**WHAT TO PRODUCE:**
Below are several entries. Transcribe exactly those lines that fall from the one with "1.260 m0 | - |" through the one with "1.570 m0 | - |", end lines included.

**Stored data:**
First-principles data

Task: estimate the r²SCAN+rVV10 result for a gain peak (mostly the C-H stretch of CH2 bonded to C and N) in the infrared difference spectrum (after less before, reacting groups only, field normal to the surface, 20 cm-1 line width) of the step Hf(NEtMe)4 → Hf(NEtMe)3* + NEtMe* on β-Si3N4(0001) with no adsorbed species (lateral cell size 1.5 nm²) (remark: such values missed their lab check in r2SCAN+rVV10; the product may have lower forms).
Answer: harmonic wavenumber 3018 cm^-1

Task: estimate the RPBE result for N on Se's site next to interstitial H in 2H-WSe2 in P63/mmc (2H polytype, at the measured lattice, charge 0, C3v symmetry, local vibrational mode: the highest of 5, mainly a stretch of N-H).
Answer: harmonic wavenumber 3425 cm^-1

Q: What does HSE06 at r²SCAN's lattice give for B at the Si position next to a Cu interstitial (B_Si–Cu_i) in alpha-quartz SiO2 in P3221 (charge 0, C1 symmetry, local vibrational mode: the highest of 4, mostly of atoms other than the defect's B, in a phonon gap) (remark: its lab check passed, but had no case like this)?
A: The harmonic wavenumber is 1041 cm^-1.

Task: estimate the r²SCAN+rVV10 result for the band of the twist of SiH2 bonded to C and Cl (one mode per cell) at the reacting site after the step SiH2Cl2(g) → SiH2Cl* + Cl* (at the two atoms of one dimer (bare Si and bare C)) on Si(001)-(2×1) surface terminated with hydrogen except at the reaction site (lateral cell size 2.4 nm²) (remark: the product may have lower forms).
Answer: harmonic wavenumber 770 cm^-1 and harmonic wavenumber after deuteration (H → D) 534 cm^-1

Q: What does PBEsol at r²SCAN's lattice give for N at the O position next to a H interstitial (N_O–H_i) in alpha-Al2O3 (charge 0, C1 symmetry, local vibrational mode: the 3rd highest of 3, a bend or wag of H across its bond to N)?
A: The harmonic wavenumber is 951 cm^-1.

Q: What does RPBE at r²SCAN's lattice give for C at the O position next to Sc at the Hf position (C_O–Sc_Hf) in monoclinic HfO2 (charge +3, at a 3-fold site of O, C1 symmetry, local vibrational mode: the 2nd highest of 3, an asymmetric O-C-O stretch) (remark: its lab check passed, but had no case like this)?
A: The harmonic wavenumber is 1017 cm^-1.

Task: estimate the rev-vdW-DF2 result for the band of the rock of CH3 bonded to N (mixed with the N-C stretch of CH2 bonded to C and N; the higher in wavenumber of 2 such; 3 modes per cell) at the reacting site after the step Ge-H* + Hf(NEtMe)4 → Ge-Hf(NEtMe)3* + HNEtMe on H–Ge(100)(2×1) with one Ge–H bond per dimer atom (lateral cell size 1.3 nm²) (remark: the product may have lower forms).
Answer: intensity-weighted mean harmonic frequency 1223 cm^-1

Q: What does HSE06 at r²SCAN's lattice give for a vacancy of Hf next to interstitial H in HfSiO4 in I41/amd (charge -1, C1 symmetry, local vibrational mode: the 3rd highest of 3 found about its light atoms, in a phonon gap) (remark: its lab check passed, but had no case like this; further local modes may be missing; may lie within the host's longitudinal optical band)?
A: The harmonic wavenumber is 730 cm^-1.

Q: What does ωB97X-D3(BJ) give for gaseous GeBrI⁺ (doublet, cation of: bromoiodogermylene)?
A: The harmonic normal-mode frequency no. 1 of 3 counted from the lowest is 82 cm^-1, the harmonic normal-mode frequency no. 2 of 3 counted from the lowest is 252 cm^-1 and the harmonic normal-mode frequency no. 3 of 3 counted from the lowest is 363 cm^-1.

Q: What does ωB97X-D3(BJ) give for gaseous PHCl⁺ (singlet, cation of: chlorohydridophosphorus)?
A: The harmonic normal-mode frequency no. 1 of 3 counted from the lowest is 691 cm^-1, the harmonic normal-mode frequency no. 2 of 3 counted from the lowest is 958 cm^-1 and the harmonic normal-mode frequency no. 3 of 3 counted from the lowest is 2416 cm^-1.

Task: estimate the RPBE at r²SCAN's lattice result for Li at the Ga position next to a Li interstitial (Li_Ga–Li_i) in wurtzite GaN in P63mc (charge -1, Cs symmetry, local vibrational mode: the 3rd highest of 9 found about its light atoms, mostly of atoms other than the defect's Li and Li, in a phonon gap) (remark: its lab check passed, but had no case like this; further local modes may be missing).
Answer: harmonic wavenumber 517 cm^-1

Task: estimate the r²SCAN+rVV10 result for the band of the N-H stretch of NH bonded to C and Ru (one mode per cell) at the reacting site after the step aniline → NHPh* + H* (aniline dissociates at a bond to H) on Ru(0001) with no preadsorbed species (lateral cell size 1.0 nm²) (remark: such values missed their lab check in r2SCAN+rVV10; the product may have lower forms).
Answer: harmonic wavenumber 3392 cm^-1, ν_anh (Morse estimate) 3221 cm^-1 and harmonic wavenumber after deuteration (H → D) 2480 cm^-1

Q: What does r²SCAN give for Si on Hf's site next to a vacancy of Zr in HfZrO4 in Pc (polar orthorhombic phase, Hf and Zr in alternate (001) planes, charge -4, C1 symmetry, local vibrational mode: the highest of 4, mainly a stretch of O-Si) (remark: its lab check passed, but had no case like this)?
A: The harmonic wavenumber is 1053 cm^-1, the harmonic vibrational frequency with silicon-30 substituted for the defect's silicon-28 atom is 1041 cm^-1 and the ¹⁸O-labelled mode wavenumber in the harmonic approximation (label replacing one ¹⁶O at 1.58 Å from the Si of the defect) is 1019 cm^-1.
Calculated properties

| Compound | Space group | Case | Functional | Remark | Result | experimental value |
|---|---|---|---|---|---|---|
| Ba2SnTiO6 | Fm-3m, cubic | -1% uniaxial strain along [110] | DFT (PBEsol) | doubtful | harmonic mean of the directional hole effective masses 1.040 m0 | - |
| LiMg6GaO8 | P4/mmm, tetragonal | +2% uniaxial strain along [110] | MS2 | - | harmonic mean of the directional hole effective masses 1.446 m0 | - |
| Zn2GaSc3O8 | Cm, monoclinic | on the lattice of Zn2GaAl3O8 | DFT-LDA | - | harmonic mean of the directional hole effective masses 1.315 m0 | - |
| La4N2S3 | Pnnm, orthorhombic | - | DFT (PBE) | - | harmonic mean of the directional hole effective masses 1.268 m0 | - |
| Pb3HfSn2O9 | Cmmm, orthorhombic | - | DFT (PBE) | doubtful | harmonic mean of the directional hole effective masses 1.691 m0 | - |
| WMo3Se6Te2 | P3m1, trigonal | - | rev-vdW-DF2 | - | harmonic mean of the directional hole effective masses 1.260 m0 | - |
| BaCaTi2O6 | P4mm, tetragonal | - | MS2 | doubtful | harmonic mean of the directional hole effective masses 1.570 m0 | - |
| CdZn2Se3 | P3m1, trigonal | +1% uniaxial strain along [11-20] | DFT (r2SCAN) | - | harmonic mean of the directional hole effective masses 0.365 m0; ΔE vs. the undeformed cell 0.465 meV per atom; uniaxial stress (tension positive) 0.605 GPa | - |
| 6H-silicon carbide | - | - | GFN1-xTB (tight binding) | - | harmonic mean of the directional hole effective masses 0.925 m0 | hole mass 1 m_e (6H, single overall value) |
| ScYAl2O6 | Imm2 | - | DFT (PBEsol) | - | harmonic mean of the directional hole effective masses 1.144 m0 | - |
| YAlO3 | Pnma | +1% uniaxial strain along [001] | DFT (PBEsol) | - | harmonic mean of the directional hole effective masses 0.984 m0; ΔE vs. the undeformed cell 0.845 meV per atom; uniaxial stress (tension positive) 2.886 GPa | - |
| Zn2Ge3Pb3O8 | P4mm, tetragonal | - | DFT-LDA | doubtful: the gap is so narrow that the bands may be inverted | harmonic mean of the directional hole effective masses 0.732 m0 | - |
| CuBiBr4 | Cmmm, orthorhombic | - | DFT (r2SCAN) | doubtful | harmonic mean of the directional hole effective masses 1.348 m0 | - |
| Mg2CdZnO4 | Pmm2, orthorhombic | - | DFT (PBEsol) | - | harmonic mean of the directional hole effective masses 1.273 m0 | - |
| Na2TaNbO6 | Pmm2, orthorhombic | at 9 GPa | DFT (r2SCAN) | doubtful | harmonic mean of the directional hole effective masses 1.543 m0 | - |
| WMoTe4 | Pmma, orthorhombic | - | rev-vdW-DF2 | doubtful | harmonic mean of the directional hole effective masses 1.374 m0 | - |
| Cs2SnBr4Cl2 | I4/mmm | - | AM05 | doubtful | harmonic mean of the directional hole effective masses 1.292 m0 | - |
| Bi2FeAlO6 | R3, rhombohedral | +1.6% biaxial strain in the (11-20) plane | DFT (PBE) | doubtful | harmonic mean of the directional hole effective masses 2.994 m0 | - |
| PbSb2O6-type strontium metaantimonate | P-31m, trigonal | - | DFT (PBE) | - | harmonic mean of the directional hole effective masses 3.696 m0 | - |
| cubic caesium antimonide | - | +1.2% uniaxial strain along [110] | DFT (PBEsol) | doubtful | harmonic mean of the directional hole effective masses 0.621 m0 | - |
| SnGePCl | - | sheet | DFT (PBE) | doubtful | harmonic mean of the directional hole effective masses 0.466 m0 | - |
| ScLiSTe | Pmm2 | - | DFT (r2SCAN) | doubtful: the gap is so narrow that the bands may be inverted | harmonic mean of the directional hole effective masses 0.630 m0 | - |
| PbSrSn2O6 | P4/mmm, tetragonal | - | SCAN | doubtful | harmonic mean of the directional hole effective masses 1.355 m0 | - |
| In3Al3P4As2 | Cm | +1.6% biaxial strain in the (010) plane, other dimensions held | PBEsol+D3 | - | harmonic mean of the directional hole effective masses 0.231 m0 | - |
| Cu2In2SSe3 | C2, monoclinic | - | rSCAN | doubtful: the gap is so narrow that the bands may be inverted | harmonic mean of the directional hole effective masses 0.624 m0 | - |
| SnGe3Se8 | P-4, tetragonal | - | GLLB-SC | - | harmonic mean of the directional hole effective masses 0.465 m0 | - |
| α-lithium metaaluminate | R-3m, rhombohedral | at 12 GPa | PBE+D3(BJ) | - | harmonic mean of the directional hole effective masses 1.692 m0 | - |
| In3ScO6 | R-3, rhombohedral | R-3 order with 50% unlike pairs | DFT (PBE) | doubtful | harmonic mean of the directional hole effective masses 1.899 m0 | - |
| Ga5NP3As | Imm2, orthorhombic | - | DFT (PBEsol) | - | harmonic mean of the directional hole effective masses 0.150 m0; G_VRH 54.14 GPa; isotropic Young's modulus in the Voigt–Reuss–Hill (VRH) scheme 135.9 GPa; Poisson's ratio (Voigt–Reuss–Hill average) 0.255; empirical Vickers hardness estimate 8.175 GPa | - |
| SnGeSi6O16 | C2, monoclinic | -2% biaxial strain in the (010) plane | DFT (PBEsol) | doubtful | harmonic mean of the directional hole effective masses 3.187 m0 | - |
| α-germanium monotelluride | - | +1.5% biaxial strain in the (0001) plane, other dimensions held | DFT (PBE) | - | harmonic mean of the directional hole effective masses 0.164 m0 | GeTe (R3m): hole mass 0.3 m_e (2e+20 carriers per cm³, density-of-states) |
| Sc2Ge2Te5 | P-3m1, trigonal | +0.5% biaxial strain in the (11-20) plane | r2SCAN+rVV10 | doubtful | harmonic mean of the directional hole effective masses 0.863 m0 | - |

**RESPONSE TO THIS EXERCISE:**
| WMo3Se6Te2 | P3m1, trigonal | - | rev-vdW-DF2 | - | harmonic mean of the directional hole effective masses 1.260 m0 | - |
| BaCaTi2O6 | P4mm, tetragonal | - | MS2 | doubtful | harmonic mean of the directional hole effective masses 1.570 m0 | - |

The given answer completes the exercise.